▶ **Required work**
Write out the line with "OK so NaAlP1.2V0.8O7" and each line after it to the end of the material, exactly as they appear and with nothing else.

▶ **The data**
Estimates, from a fitted model

OK so NaAlP1.2V0.8O7 has an ML-estimated average volume per atom of 11.43 Å³.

## Ru₅Zn₂P (Pbam, orthorhombic)
ML-r2SCAN results
plasma frequency ωp: 3.29 eV

## W₇Nb (P4/mmm, tetragonal)
ML-r2SCAN results
intraband plasma energy at the r2SCAN level: 6.38 eV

▶ **Task response**
OK so NaAlP1.2V0.8O7 has an ML-estimated average volume per atom of 11.43 Å³.

## Ru₅Zn₂P (Pbam, orthorhombic)
ML-r2SCAN results
plasma frequency ωp: 3.29 eV

## W₇Nb (P4/mmm, tetragonal)
ML-r2SCAN results
intraband plasma energy at the r2SCAN level: 6.38 eV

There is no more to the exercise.